WORK TO BE COMPLETED → Word for word, retype the first line of the records and every following line through the one containing "Ca4GdSe5 & I4/m".
+++ SUPPLIED INFORMATION
First-principles data

formula & symmetry & system & theory & remark & result \\
\hline
Ca4GdSe5 & I4/m & temperature: 300, mass of: Gd, mass: 40.1 & Boltzmann equation in r²SCAN, with Gd's mass set to 40.1 & without scattering by electrons or spins; metallic, and in good metals electrons carry most of the heat; the lattice part leaves out scattering by electrons, so may be too high & directionally averaged κ$_L$ at 300 K from the r2SCAN phonon BTE with one element's mass altered 16.43 W/m-K; phonon thermal conductivity κ$_{ph}$ in the highest-κ direction at 300 K, from the Boltzmann equation with r2SCAN and a modified mass for one element 17.61 W/m-K; lattice thermal conductivity along the least conductive direction at 300 K (BTE, r2SCAN, one element's atomic mass modified) 15.83 W/m-K; κ$_{lat}$ anisotropy ratio (max/min) at 300 K from the r2SCAN phonon BTE with mass substitution on a single element 1.11; r2SCAN BTE isotope-pure κ$_{ph}$ at T = 300 K, averaged over directions, with one element assigned a different mass 17.97 W/m-K; lattice thermal conductivity along the a axis at 300 K from the Boltzmann transport equation in r2SCAN with the atomic mass of one element changed 15.83 W/m-K \\
O9 Rb2 Si3 Ti1 & P6$_3$/m & temperature: 300, mass of: Rb, mass: 10.0 & Boltzmann equation in r²SCAN, with Rb's mass set to 10 & - & directionally averaged κ$_L$ at 300 K from the r2SCAN phonon BTE with one element's mass altered 3.69 W/m-K; phonon thermal conductivity κ$_{ph}$ in the highest-κ direction at 300 K, from the Boltzmann equation with r2SCAN and a modified mass for one element 4.81 W/m-K; lattice thermal conductivity along the least conductive direction at 300 K (BTE, r2SCAN, one element's atomic mass modified) 3.13 W/m-K; κ$_{lat}$ anisotropy ratio (max/min) at 300 K from the r2SCAN phonon BTE with mass substitution on a single element 1.54; r2SCAN BTE isotope-pure κ$_{ph}$ at T = 300 K, averaged over directions, with one element assigned a different mass 3.71 W/m-K; mean relative phonon linewidth at 300 K (BTE, r2SCAN, one element's mass changed) 2.23 % \\
defect chalcopyrite ZnGa$_2$S$_4$ & - & temperature: 300, mass of: Zn, mass: 200.6 & Boltzmann equation in r²SCAN, with Zn's mass set to 200.6 & - & directionally averaged κ$_L$ at 300 K from the r2SCAN phonon BTE with one element's mass altered 9.49 W/m-K; phonon thermal conductivity κ$_{ph}$ in the highest-κ direction at 300 K, from the Boltzmann equation with r2SCAN and a modified mass for one element 9.91 W/m-K; lattice thermal conductivity along the least conductive direction at 300 K (BTE, r2SCAN, one element's atomic mass modified) 9.28 W/m-K; κ$_{lat}$ anisotropy ratio (max/min) at 300 K from the r2SCAN phonon BTE with mass substitution on a single element 1.07; r2SCAN BTE isotope-pure κ$_{ph}$ at T = 300 K, averaged over directions, with one element assigned a different mass 10.53 W/m-K; mean relative phonon linewidth at 300 K (BTE, r2SCAN, one element's mass changed) 0.83 % \\
DFT results

At the DD-RSH-CAM level, a bromine antisite on the oxygen site in monoclinic Rb₂(OH)Br (No. 11) shows an ε(0/1+) − Ev of 5.23 eV, an Ec − ε(0/1+) of 2.41 eV, an ε(1-/0) − Ev of 5.58 eV and an Ec − ε(1-/0) of 2.06 eV.
At the DD-RSH-CAM level, a niobium substitutional on aluminum in α-alumina shows an ε(2-/1-) − Ev of 9.47 eV and an Ec − ε(2-/1-) of 0.58 eV.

## a-Si3N4 surface bearing 4.3 NH2 groups and 4.3 NH groups per nm², reaction Mo(CO)6 → Mo(CO)5* + CO at a full inhibitor layer of acetylacetone (enol) (bound by Hacac + NH2* → C5H7O2* + NH3; 3.4 per nm²), less one molecule per cell,, 1.16 nm² supercell, gas pressure 10 Pa
transition-state theory on ωB97M-V//r2SCAN+rVV10 results
remark: not checked against measurements; from a constrained structure, not a true saddle; its edge-sharing tetrahedra may be unusually reactive; one patch of a glass that a learned potential made; the slab has a lower form; with estimated vibrations
log10 of the rate constant of the reaction from the adsorbed state in s⁻¹ (250 °C): -5.8

## non-crystalline Ta2O5 with 4.7 surface OH groups per square nanometer, reaction O-[C3H9Si]* + MoCl5 → O-MoCl4* + [C3H9Si]Cl at a full inhibitor layer of (dimethylamino)trimethylsilane (bound by SiMe3(NMe2) + H* → SiC3H9* + C2H7N; 3.9 per nm²), less one molecule per cell,, 1.27 nm² supercell, gas pressure 10 Pa
transition-state theory on rev-vdW-DF2//r2SCAN+rVV10 results
remark: not checked against measurements; one patch of a glass that a learned potential made; the slab has a lower form; with estimated vibrations
log10 of the rate constant of the reaction from the adsorbed state in s⁻¹ (400 °C): -5.9

## non-crystalline SiO2 with 4.1 surface OH groups per square nanometer, reaction O-[C3H9Si]* + HfCp(NMe2)3 → O-Hf(C5H5)(NMe2)2* + [C3H9Si]NMe2 (HfCp(NMe2)3 = (cyclopentadienyl)tris(dimethylamido)hafnium) at a full inhibitor layer of (dimethylamino)trimethylsilane (bound by SiMe3(NMe2) + H* → SiC3H9* + C2H7N; 2.8 per nm²), 1.45 nm² supercell, gas pressure 10 Pa
transition-state theory on ωB97M-V//r2SCAN+rVV10 results
remark: not checked against measurements; an unconfirmed saddle; one patch of a glass that a learned potential made; the slab has a lower form; with estimated vibrations
log10 of the rate constant of the reaction from the adsorbed state in s⁻¹ (250 °C): -14.9

## bare W(110), reaction HfCp2Me2 → Hf(C5H5)2Me* + Me* (HfCp2Me2 = bis(cyclopentadienyl)dimethylhafnium) at a full inhibitor layer of acetylacetone (enol) (bound by Hacac → C5H7O2* + ½ H2; 2.7 per nm²), 1.48 nm² cell, gas at 10 Pa
transition-state theory on rev-vdW-DF2//r2SCAN+rVV10 results
remark: not checked against measurements; from a constrained structure, not a true saddle; the inhibitors move aside, over an unknown barrier; with estimated vibrations
log10 of the rate constant of the reaction from the adsorbed state in s⁻¹ (250 °C): -12.6

## bare Mo(110), reaction [C4H9S]* + SiH3(NiPr2) → NiPr2* + [C4H9S]SiH3 (SiH3(NiPr2) = (diisopropylamino)silane) at a full inhibitor layer of butanethiol (bound by BuSH → C4H9S* + ½ H2; 5.9 per nm²), 1.54 nm² cell, gas at 10 Pa
transition-state theory on optB88-vdW//r2SCAN+rVV10 results
remark: not checked against measurements; from a constrained structure, not a true saddle; with estimated vibrations
log10 of the rate constant of the reaction from the adsorbed state in s⁻¹ (250 °C): -64.6

## non-crystalline Al2O3 with 7.2 surface OH groups per square nanometer, reaction SiMe3(NEt2) → SiMe3* + NEt2* (SiMe3(NEt2) = (diethylamino)trimethylsilane), 1.11 nm² supercell, gas pressure 10 Pa
transition-state theory on optB88-vdW//r2SCAN+rVV10 results
remark: r2SCAN+rVV10 missed its lab check on sticking probabilities; one patch of a glass that a learned potential made; the slab has a lower form; with estimated vibrations
log10 of the rate constant of the reaction from the adsorbed state in s⁻¹ (250 °C): -5.0

## pristine (100) surface of TiN, reaction Mo(NMe2)4 → Mo(NMe2)3* + NMe2* (Mo(NMe2)4 = tetrakis(dimethylamido)molybdenum), 1.16 nm² supercell, gas pressure 10 Pa
transition-state theory on optB88-vdW//r2SCAN+rVV10 results
remark: r2SCAN+rVV10 missed its lab check on sticking probabilities; a higher saddle may lie on the way; a structure isn't fully relaxed; crowded by its periodic images; the path was followed in a higher electronic state; with estimated vibrations
log10 of the rate constant of the reaction from the adsorbed state in s⁻¹ (250 °C): 5.5

## hydroxylated monoclinic ZrO2 (-111) surface with a bridging OH density of 4.5 nm⁻², reaction O-H* + Hf(NMe2)4 → O-Hf(NMe2)3* + HNMe2 (Hf(NMe2)4 = tetrakis(dimethylamido)hafnium) at a full inhibitor layer of butylphosphonic acid (bound by BuPO3H2 + OH* → PC4H10O3* + H2O; 4.5 per nm²), 1.33 nm² supercell, gas pressure 10 Pa
transition-state theory on optB88-vdW//r2SCAN+rVV10 results
remark: not checked against measurements; from a constrained structure, not a true saddle; the reference layer relaxed to a lower form; with estimated vibrations
log10 of the rate constant of the reaction from the adsorbed state in s⁻¹ (250 °C): -102.5

## bare Cu(111) surface, reaction [C2H5O]* + Ru(EtCp)2 → EtCp* + [C2H5O]Ru(EtCp) (Ru(EtCp)2 = bis(ethylcyclopentadienyl)ruthenium) at a full inhibitor layer of ethanol (bound by EtOH → C2H5O* + ½ H2; 4.7 per nm²), 1.48 nm² supercell, gas pressure 10 Pa
transition-state theory on optB88-vdW//r2SCAN+rVV10 results
remark: not checked against measurements; from a constrained structure, not a true saddle; with estimated vibrations
log10 of the rate constant of the reaction from the adsorbed state in s⁻¹ (250 °C): -5.5

## non-crystalline InGaZnO4 with 6.9 surface OH groups per square nanometer, reaction HfCl4 → HfCl3* + Cl* at a full inhibitor layer of butanethiol (bound by BuSH + OH* → C4H9S* + H2O; 5.2 per nm²), 1.16 nm² supercell, gas pressure 10 Pa
transition-state theory on optB88-vdW//r2SCAN+rVV10 results
remark: not checked against measurements; a surface atom is drawn up, over an unknown barrier; from a constrained structure, not a true saddle; one patch of a glass that a learned potential made; the slab has a lower form; the top may be a constrained point on the way into the layer; with estimated vibrations
log10 of the rate constant of the reaction from the adsorbed state in s⁻¹ (250 °C): 1.8

## non-crystalline TiO2 with 4.1 surface OH groups per square nanometer, reaction RuCpEt(CO)2 → Ru(C5H5)Et(CO)* + CO (RuCpEt(CO)2 = dicarbonyl(cyclopentadienyl)(ethyl)ruthenium), 1.46 nm² supercell, gas pressure 10 Pa
transition-state theory on HSE06-D3(BJ)//r2SCAN+rVV10 results
remark: r2SCAN+rVV10 missed its lab check on sticking probabilities; one patch of a glass that a learned potential made; with estimated vibrations
log10 of the rate constant of the reaction from the adsorbed state in s⁻¹ (250 °C): -8.4

## bare Ru(0001) surface, reaction HfCp(NMe2)3 → Hf(C5H5)(NMe2)2* + NMe2* (HfCp(NMe2)3 = (cyclopentadienyl)tris(dimethylamido)hafnium) at a full inhibitor layer of methanesulfonic acid (bound by MeSO3H → CH3SO3* + ½ H2; 5.7 per nm²), less one molecule per cell,, 1.57 nm² supercell, gas pressure 10 Pa
transition-state theory on optB88-vdW//r2SCAN+rVV10 results
remark: not checked against measurements; a structure isn't fully relaxed; from a constrained structure, not a true saddle; the inhibitors move aside, over an unknown barrier; with estimated vibrations
log10 of the rate constant of the reaction from the adsorbed state in s⁻¹ (250 °C): -25.5

## amorphous WO3 with 4.1 OH per nm² (a model of tungsten's native oxide), reaction O-H* + Hf(NMe2)4 → O-Hf(NMe2)3* + HNMe2 (with further changes of bonds; Hf(NMe2)4 = tetrakis(dimethylamido)hafnium), 1.46 nm² cell, gas at 10 Pa
transition-state theory on HSE06-D3(BJ)//r2SCAN+rVV10 results
remark: r2SCAN+rVV10 missed its lab check on sticking probabilities; an upper limit; from a constrained structure, not a true saddle; one patch of a glass that a learned potential made; with estimated vibrations
log10 of the rate constant of the reaction from the adsorbed state in s⁻¹ (250 °C): 6.7

## clean (001) surface of C54-TiSi2, reaction Ru(cymene)(chd) → Ru(cymene)* + chd* (with further changes of bonds; Ru(cymene)(chd) = (1,3-cyclohexadiene)(p-cymene)ruthenium), 1.57 nm² supercell, gas pressure 10 Pa
transition-state theory on optB88-vdW//r2SCAN+rVV10 results
remark: r2SCAN+rVV10 missed its lab check on sticking probabilities; a higher saddle may lie on the way; the adsorbed molecule has a nearly broken bond; the slab has a lower form; with estimated vibrations
log10 of the rate constant of the reaction from the adsorbed state in s⁻¹ (250 °C): 9.2

## non-crystalline HfO2 with 6.7 surface OH groups per square nanometer, reaction O-H* + HfCp2Me2 → O-Hf(C5H5)Me2* + CpH (HfCp2Me2 = bis(cyclopentadienyl)dimethylhafnium) at a full inhibitor layer of butanethiol (bound by BuSH + OH* → C4H9S* + H2O; 3.3 per nm²), 1.19 nm² supercell, gas pressure 10 Pa
transition-state theory on optB88-vdW//r2SCAN+rVV10 results
remark: not checked against measurements; a surface atom is drawn up, over an unknown barrier; an unconfirmed saddle; one patch of a glass that a learned potential made; with estimated vibrations
log10 of the rate constant of the reaction from the adsorbed state in s⁻¹ (250 °C): -14.2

Simulation summary

With r2SCAN ΔSCF on r2SCAN+rVV10 geometries, we obtain for a surface In atom (bonded to 4 O, and to Cl of the adsorbate; 1.0 Å below the adsorbate-free surface's top heavy atom) beside reacted MoO2Cl2 (split into ClMoO2 (on In and O) and Cl (on In)) on pristine bixbyite-type In₂O₃(111) (θ = 0.56 nm⁻²) (remark: its lab check passed, but had no case like this; other products may be lower) a core-level In 3d5/2 binding-energy shift (relative to the substrate's own line) of 0.56 eV, an initial-state part of the In 3d5/2 shift (relative to the substrate's own line) of 0.49 eV and a final-state (screening) part of the In 3d5/2 shift (relative to the substrate's own line) of 0.07 eV.
With r2SCAN, we obtain for an In atom (bonded to 6 O at 2.10 to 2.59 Å) in amorphous InGaZnO_x (In/Ga/Zn molar ratio 10/1/1) (quenched sample no. 2, free of defects) (remark: such values missed their lab check, which had only other elements; a learned potential made the glass) a quadrupole coupling C_Q of ¹¹⁵In of -244 MHz and a field-gradient asymmetry η of 0.30.
Calculations on gaseous GeH3(SiH3) (name: (silyl)germane) with r2SCAN-D4//ωB97X-D3(BJ) (remark: not checked against measurements) yield an adiabatic ionization energy of 9.32 eV.
With one-shot HSE06 on r2SCAN+rVV10 orbitals and geometries, we obtain for a freestanding (110)-oriented ZrO₂ thin film 4 cation layers thick, cut from the ferroelectric orthorhombic Pca2_1 phase (polar c axis, bare surfaces) (remark: this method missed its lab check; the k-mesh can miss a band edge) an ionisation energy (from the bulk band edge, mean of both faces) of 6.88 eV.
With RPBE on rescaled r2SCAN geometries, we obtain for the chlorine interstitial in Al3 Ru2 in No. 139 (at 1 bar Cl₂, assuming no compound formation) (remark: not checked against measurements) a log10 of the solubility in Cl atoms per host atom (100 °C) of -65.7, a log10 of the solubility in Cl atoms per host atom (400 °C) of -38.8 and a log10 of the solubility in Cl atoms per host atom (800 °C) of -26.3.
Calculations on an In atom (bonded to 6 O; 3.52 Å from the defect) at an O vacancy holding two H (charge +2; as one H on metal and a hydroxyl; the missing O was bonded to 2 In and 1 Ga; nearest metals Ga at 1.9 Å, In at 2.0 Å, In at 2.3 Å, Ga at 3.3 Å and Zn at 3.6 Å) in amorphous InGaZnO4 (cooled at 3 K/ps) with HSE06 on r2SCAN geometries (remark: such values missed their lab check, which had only other elements; a learned potential made the glass; the sign means little, as η is near 1) yield a quadrupole coupling C_Q of ¹¹⁵In of -146 MHz.
Calculations on one Xe atom in low-density SiO₂ glass (at one cell's limiting aperture, a ring window of 10 Si and 10 O atoms, centered 2.88 Å from the closest atom of the undeformed glass, nearest contact Xe–O 3.08 Å) with r2SCAN on r2SCAN+rVV10 geometries (remark: not checked against measurements; the glass is a bond-switching model; the top is approximate, as no saddle converged) yield a barrier to permeation (highest point of the easiest path through the glass, relative to the free gas) of 0.53 eV and a barrier to diffusion (highest point of the easiest path through the glass, relative to the lowest site) of 0.64 eV.
Calculations on the surface reaction CH₂NH₂(ads) → CH₂NH(ads) + H(ads) on C49-TiSi₂(021) with Si termination (lattice parameters a < c < b) with rev-vdW-DF2 (remark: this method missed its lab check; the surface itself rearranges) yield an activation barrier from the adsorbed reactant of 1.19 eV.
Calculations on the gas-phase reaction [GaMe2(SMe)]2 → 2 GaMe2(SMe) with a collision-limit estimate on ωB97M(2)//PBE0-D3(BJ) (remark: not checked against measurements) yield a log10 of an upper bound on the high-pressure rate constant in s⁻¹ (200 °C) of 4.6, a log10 of an upper bound on the high-pressure rate constant in s⁻¹ (300 °C) of 7.2 and a log10 of an upper bound on the high-pressure rate constant in s⁻¹ (400 °C) of 9.0.
Calculations on LiTaO3 in R3c (LiNbO3-type structure, in shear on (11-20) along [1-100], other stresses relaxed) with r2SCAN (remark: past the first instability in r2SCAN) yield a volume change (at 17.5% shear strain) of 2.0 %, a volume change (at 18.4% shear strain) of 2.5 %, a volume change (at 19.2% shear strain) of 3.1 % and a volume change (at 21% shear strain) of 6.6 %.
With B2GP-PLYP-D3(BJ)//ωB97X-D3(BJ), we obtain for the gas-phase DI channel e⁻ + AlFBr₂ → 2e⁻ + AlFBr⁺ + Br (remark: not checked against measurements) a thermochemical threshold energy at 0 K of 12.20 eV.
Calculations on the tantalum interstitial in beta-trisilicon tetranitride in No. 176 (charge 0, spin 1/2, about S6 symmetry, nucleus: Si with 4 N at 1.73 to 1.74 Å, 5.36 Å from the atom with the most spin, mean of 6 alike) with r2SCAN on HSE06 geometries yield a net spin on the atom (in its Voronoi cell) of 0.000 electrons.
Calculations on an ordered monolayer of the carboxylic acid C13H26O2 (R-COOH → RCOO* + ½ H2, R = dodecyl) on bare (0001)-oriented ruthenium surface (5.29 molecules/nm², 1 per cell) with rev-vdW-DF2 yield a number of gauche bonds in the tails of 0 per cell, a mean number of bonds to the surface of 2 per molecule and a mean bond length from the molecule's O to the surface's Ru of 2.10 Å.
With LDA, we obtain for the anatase polymorph of TiO₂ with 2 Ga and 2 Ta incorporated substitutionally at Ti sites for every 8 formula units (stress-free C2/m cell, most stable atomic arrangement found, axes from the ideal anatase unit cell (a ≤ b)) (remark: the same calculation in PBEsol on the r2SCAN+rVV10 structure missed its lab check) an optical permittivity along a of 5.73, an optical permittivity along b of 5.56 and an optical permittivity along c of 5.27.
With harmonic transition-state theory on r2SCAN+rVV10//rev-vdW-DF2, we obtain for the reaction OSiO* → SiO* + O* on Si-terminated Mo3Si(110) (remark: the same calculation in rev-vdW-DF2 missed its lab check on barriers) a log10 of the forward rate constant in s⁻¹ (200 °C) of 2.2, a log10 of the forward rate constant in s⁻¹ (300 °C) of 4.1, a log10 of the forward rate constant in s⁻¹ (400 °C) of 5.4 and a log10 of the backward rate constant in s⁻¹ (300 °C, per site at unit coverages) of 8.5.
Calculations on the reaction (CH3)3CNH* → (CH3)3CN* + H* on W(110) with harmonic transition-state theory on RPBE//rev-vdW-DF2 yield a log10 of the forward rate constant in s⁻¹ (200 °C) of 11.3, a log10 of the forward rate constant in s⁻¹ (300 °C) of 11.7, a log10 of the forward rate constant in s⁻¹ (400 °C) of 11.9 and a log10 of the backward rate constant in s⁻¹ (300 °C, per site at unit coverages) of 0.4.
With DD-RSH-CAM, we obtain for interstitial B in YAl3N4 in Cm (an ordered alloy) (remark: a charge may not be stable; a lower state may be missing; this method missed its lab check) a transition level above valence band (-1/-2) of 4.17 eV and a transition level below conduction band (-1/-2) of 0.10 eV.
With HSE06 on r2SCAN geometries, we obtain for an O atom (bonded to 1 In and 2 Ga; 2.63 Å from the defect) at an O vacancy (charge 0; the missing O was bonded to 1 In and 2 Ga; nearest metals Ga at 1.5 Å, In at 1.9 Å, Ga at 2.4 Å, Ga at 2.7 Å and Ga at 3.5 Å) in In-Ga-O in the amorphous phase (In:Ga at. ratio 3:1) (remark: such values missed their lab check; a learned potential made the glass) a quadrupole coupling C_Q of ¹⁷O of 5.29 MHz.
With transition-state theory on rev-vdW-DF2//r2SCAN+rVV10, we obtain for bis(cyclopentadienyl)dimethylhafnium adsorbed on a full inhibitor layer of butanethiol (bound by BuSH + OH* → C4H9S* + H2O; 3.3 per nm²), less one molecule per cell, on a-HfO₂ slab with 6.7 surface OH per nm² (1.19 nm² surface unit cell, gas-phase pressure of 10 Pa) (remark: not checked against measurements; one patch of a glass that a learned potential made; with estimated vibrations) a log10 of the equilibrium fractional coverage by the intact molecule, ignoring reactions (250 °C) of -7.6.
Calculations on an O vacancy with added 2 H near the interface of amorphous HfO2 on amorphous In2O3 (5.4 Å into the amorphous HfO2 from interface 1) with HSE06 (remark: one site in one model; one charge is only metastable; the passivant doesn't stay bonded at the defect; a nearby site is lower; a lower state of another sort isn't counted; this method missed its lab check) yield a transition level above valence band of amorphous In2O3 (+4/+2) of 2.56 eV.
With r2SCAN-D4//PBE0-D3(BJ), we obtain for gaseous NiCl2(C2H4) an energy of the broken-symmetry singlet relative to the triplet of 17.1 kJ/mol.
Calculations on adsorbed cyclo[CH₂CH₂CH₂CH₂CH₂] on the Si-terminated IrSi(011) surface (axes b < a < c) with optB88-vdW//rev-vdW-DF2 (remark: the same calculation in rev-vdW-DF2 missed its lab check) yield an adsorption energy (negative if bound) of -0.58 eV and a formation energy (against CH4(g) and H2(g)) of 2.90 eV.
With r2SCAN+rVV10, we obtain for an isolated K atom on suspended single-layer h-BN with a V_B defect whose 3 nearest-neighbour atoms are replaced by O (remark: this method missed its lab check) a binding energy (at its deepest site, against the free atom, positive if bound) of 0.49 eV, an energy relative to the free atom (at the transition state for passing through) of 5.77 eV, an energy relative to bulk K (at its deepest site) of 0.43 eV, an energy relative to bulk K (at the transition state for passing through) of 6.69 eV, an energy relative to an adatom on the pristine sheet (at its deepest site) of -0.30 eV and an energy relative to an adatom on the pristine sheet (at the transition state for passing through) of 5.96 eV.
Calculations on the gas-phase reaction WOF4(NH3) → WOF4 + NH3 with PBE0-D3(BJ) yield a W-N distance to the leaving ligand in the reactant of 2.405 Å, a total Wiberg-Mayer bond order to the leaving ligand of 0.25, a relaxed force constant of the bond that breaks of 87 N/m, a Bader charge on the leaving ligand in the reactant of 0.11 e and an electronic dissociation energy to unrelaxed fragments of 124 kJ/mol.
With r2SCAN ΔSCF on r2SCAN+rVV10 geometries, we obtain for a Cl atom (bonded to Al of the surface) of reacted BCl3 (split into BCl2 (on O) and Cl (on Al)) on amorphous Al2O3 with 7.2 F per nm² (coverage 0.90 per nm²) (remark: its lab check passed, but had no case like this; one small patch, and a learned potential made the glass; the surface is metastable, as it has a lower form; other products may be lower) a core-level Cl 2p3/2 binding energy (from the vacuum level of the adsorbate-free surface, calibrated to one measured line) of 205.38 eV.
Calculations on orthorhombic tricopper germanide ((110) surface on top, current in-plane and orthogonal to [001], single-crystal, purely diffuse surfaces, a the shorter of the a and b axes) with r2SCAN + a Boltzmann size-effect model (remark: not checked against measurements; its bulk resistivity comes from a calculation that missed its lab check) yield a square-wire resistivity at 295 K (5 nm wide) of 23.9 μΩ cm, a square-wire resistivity at 295 K (10 nm wide) of 15.5 μΩ cm and a square-wire resistivity at 295 K (20 nm wide) of 11.1 μΩ cm.
Calculations on initially unpassivated NiAl(110) with oxygen adsorbed to an areal density of 26.0 atoms/nm² (periodic surface cell, 0.92 nm² in area) with r2SCAN+rVV10 (remark: a rebuilt layer, which a real surface needn't reach; from a provisional projection) yield a mean ICOHP of the intact back bonds to Ni before the modification (lifted surface Al bonded to 3 O of the added atoms) of -1.35 eV and a mean ICOHP of the intact back bonds to Ni after the modification (lifted surface Al bonded to 3 O of the added atoms) of -1.27 eV.
With HSE06, we obtain for nitrogen diffusing interstitially in 4H-carborundum (path: the lowest for long-range travel within one plane, charge 0) (remark: a rival form or path lies close; not checked against measurements) a migration volume (positive if pressure raises the barrier) of -1.2 Å³.
With harmonic transition-state theory on RPBE//rev-vdW-DF2, we obtain for Al(CH₃)₂ClF* + IrF₅* → Ir(CH₃)F₅* + Al(CH₃)ClF* on IrAl(110) (Al/Ir termination) (remark: only an estimate, as no saddle converged) a log10 of the forward rate constant in s⁻¹ (200 °C, per site at unit coverages) of -4.9, a log10 of the forward rate constant in s⁻¹ (300 °C, per site at unit coverages) of -1.5, a log10 of the forward rate constant in s⁻¹ (400 °C, per site at unit coverages) of 0.9 and a log10 of the backward rate constant in s⁻¹ (300 °C, per site at unit coverages) of -3.2.
Calculations on B adatom overlayer on Cu(111) (slab area 0.9 × 10⁻¹⁴ cm² per cell) with RPBE//rev-vdW-DF2 (remark: lies above a mixture of thinner and denser layers in rev-vdW-DF2) yield a mean formation energy per adsorbate (4.4 per nm², against BH3(g) and H2(g)) of -0.04 eV, a mean formation energy per adsorbate (6.7 per nm², against BH3(g) and H2(g)) of -0.31 eV, a mean formation energy per adsorbate (8.9 per nm², against BH3(g) and H2(g)) of -0.37 eV, a mean formation energy per adsorbate (11.1 per nm², against BH3(g) and H2(g)) of -0.45 eV, a mean formation energy per adsorbate (13.3 per nm², against BH3(g) and H2(g)) of -0.55 eV and a mean formation energy per adsorbate (15.5 per nm², against BH3(g) and H2(g)) of -0.50 eV.
Calculations on NbOI₂-structured monolayer NbOCl₂ (+2% isotropic in-plane strain, all dipoles reversed in unison, cell fixed along the path) with PBEsol (remark: not checked against measurements) yield a switching barrier of 75.76 meV per 8-atom cell.
With ωB97M-V//ωB97X-D3(BJ), we obtain for the reaction TaF₃(g) → TaF₂(g) + F(g) (remark: not checked against measurements; a ground state's spin is unsure) a bond dissociation energy at 0 K of 6.70 eV.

Calculated properties

Calculations on hafnium indium carbide MAX phase with r²SCAN (remark: without LO-TO splitting) yield a highest phonon wavenumber at q = 0 (without LO–TO splitting) of 601 cm-1.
++++++
ANSWER TO THE EXERCISE →
First-principles data

formula & symmetry & system & theory & remark & result \\
\hline
Ca4GdSe5 & I4/m & temperature: 300, mass of: Gd, mass: 40.1 & Boltzmann equation in r²SCAN, with Gd's mass set to 40.1 & without scattering by electrons or spins; metallic, and in good metals electrons carry most of the heat; the lattice part leaves out scattering by electrons, so may be too high & directionally averaged κ$_L$ at 300 K from the r2SCAN phonon BTE with one element's mass altered 16.43 W/m-K; phonon thermal conductivity κ$_{ph}$ in the highest-κ direction at 300 K, from the Boltzmann equation with r2SCAN and a modified mass for one element 17.61 W/m-K; lattice thermal conductivity along the least conductive direction at 300 K (BTE, r2SCAN, one element's atomic mass modified) 15.83 W/m-K; κ$_{lat}$ anisotropy ratio (max/min) at 300 K from the r2SCAN phonon BTE with mass substitution on a single element 1.11; r2SCAN BTE isotope-pure κ$_{ph}$ at T = 300 K, averaged over directions, with one element assigned a different mass 17.97 W/m-K; lattice thermal conductivity along the a axis at 300 K from the Boltzmann transport equation in r2SCAN with the atomic mass of one element changed 15.83 W/m-K \\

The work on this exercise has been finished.